# EXERCISE REQUIREMENTS:
Listed below are entries; give the number of lines among them that include "failed", and only that number.

# Stored items:
- - - - - - -

# Surrogate-model predictions (not first-principles results)

We ran ML-r²SCAN+U on Li2KUI8 (P21) and found that its heat of formation is -1.2 eV per atom.
We ran ML-r²SCAN on Cs2Mo3O10 (C2/c) and found that its CBM effective mass is 15 m_0.
When monoclinic Y₆W₂Te₃Mn (No. 12) is calculated with ML-r²SCAN+rVV10, the B0 is 72 GPa.
When PtTe₂ monolayer on a Sn(101) electrode is calculated with ML-r²SCAN+rVV10 with HSE06 band edges (remark: this method failed a lab check), the Schottky barrier to the conduction band is 0.7 eV.
When a Zn-on-Ag antisite in kesterite silver zinc tin sulfide is calculated with ML-HSE06 (remark: further charges may be stable), the (+/0) charge transition level above the VBM is 1.6 eV.
When P43212 ZnP2(001) on I-42m Cu2ZnSiTe4(001) is calculated with ML-r²SCAN+rVV10 (remark: this method failed a lab check), the work per unit area to separate the interface into two free surfaces is 0.7 J m⁻².
We ran ML-r²SCAN on the (001) surface of tetragonal actinium cobalt silicide AcCoSi₃ (No. 107) and found that its vacuum work function is 2.9 eV.
When a-Si₀.₈₇Sr₀.₁₃OxNy (N/(N+O) = 0.18) is calculated with an ML model of a learned potential, the mass density ρm is 2.7 g/cm^3.
When Ti6V11InO35 (C2) is calculated with ML-r²SCAN+U, the effective mass of holes is 10 m_0.
When a dilute Zn solute in tetragonal tin (No. 141) is calculated with ML-r²SCAN, the ΔH_sol (elemental solute reference) is 0.4 eV.
When P3̄m1 Ni₂In₃(0001) on Pnma BaCu₂S₂(001) is calculated with ML-r²SCAN+rVV10 (remark: this method failed a lab check), the work per unit area to separate the interface into two free surfaces is 1.7 J m⁻².
We ran ML-r²SCAN with hybrid band edges on Ba₀.₅Zn₀.₅O₀.₇₃N₀.₁₈ on GaN (remark: a learned potential made the glass; this method failed a lab check) and found that its electron barrier height is 0.2 eV.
amorphous Se-As-Te-Ge (28 at.% As, 21 at.% Te and 11 at.% Ge, balance Se) by ML-r2SCAN+rVV10 (remark: a learned potential made the glass) -> energy of formation 0.0 eV/atom
amorphous Y₂₈.₄Hf₁₀.₅O₅₆.₂N₄.₉ by ML-r2SCAN+rVV10 (remark: a learned potential made the glass) -> energy of formation -3.6 eV/atom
# Output of a DFT surrogate for real and hypothetical materials

Formula  Symmetry  Case  Functional  Remark  Result
SSc2Se2  R-3m, No. 166  -  ML-r²SCAN+rVV10  -  equivalent Debye temperature for the first phonon frequency moment 354 K
ZnNi2Ag  P4/mmm  -  ML-DFT-r2SCAN  -  LSPR quality factor −ε′/ε″ (λ = 633 nm) 0.5
La2ZnGa6Ir2  P4/mmm  -  ML-DFT-r2SCAN  -  bulk modulus of elasticity 95 GPa
Ga7La2Ni3RuV5  P1, No. 1  -  ML-DFT-r2SCAN  -  luminous transmittance of a 10 nm thick film 20 %
CuS2  Pa-3  -  ML-DFT-r2SCAN  -  maximum phonon gap width Δω_max 196 cm-1
GeMnS3  P21/c, No. 14  Ge-on-Mn antisite (GeMn), in the growth that favours it most  ML-r²SCAN+rVV10 with HSE06 band edges  further charges may be stable  defect formation energy of the -1 charge state for E_F at the valence band edge 2.8 eV
La6RhGa2  Amm2  -  ML-DFT-r2SCAN  -  largest intraband plasma frequency 2.1 eV
hafnium iron aluminum nitride (Hf4Fe2Al3N3)  C2/c, No. 15  -  ML-DFT-r2SCAN  -  electrical resistivity times electron mean free path (ρ·λ) for transport along the best axis 27 ×10⁻¹⁶ Ω m²
Cu2Sn3O8  C2/m  -  ML-DFT-r2SCAN  -  Curie–Weiss θ -32 K
intermetallic Ti7CrNi14Rh8  P4/mmm, No. 123  -  ML-DFT-r2SCAN  -  reflectance at 550 nm 65 %
Co4Pd2Ru4Ti5W  Cmm2, No. 35  -  ML-DFT-r2SCAN  probably metallic, and in good metals electrons carry most of the heat  glass limit of κ_lat 1.2 W/(m K)
niobium aluminum oxide (Nb3AlO8)  R-3m, No. 166  -  ML-r²SCAN+rVV10  -  universal anisotropy factor A_U 1.4
gallium tantalum nitride (GaTaN3)  P21/c, No. 14  -  ML-DFT-r2SCAN  -  spin-orbit-corrected cohesive energy E_coh 5.6 eV atom⁻¹
ScRh2Ir3  P4/mmm  -  ML-DFT-r2SCAN  -  v_l 5.4 km/s
C4H10CaLa2O10  C2/c, No. 15  -  ML-r²SCAN+rVV10 shifted to the HSE06 gap  -  predicted absorption onset energy minus bandgap 0.13 eV
Pt(111) on VB(101) (CrB structure)  -  -  ML-r²SCAN+rVV10  this method failed a lab check  contact angle 0 deg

- - - - - - -

# ANSWER BOX:
5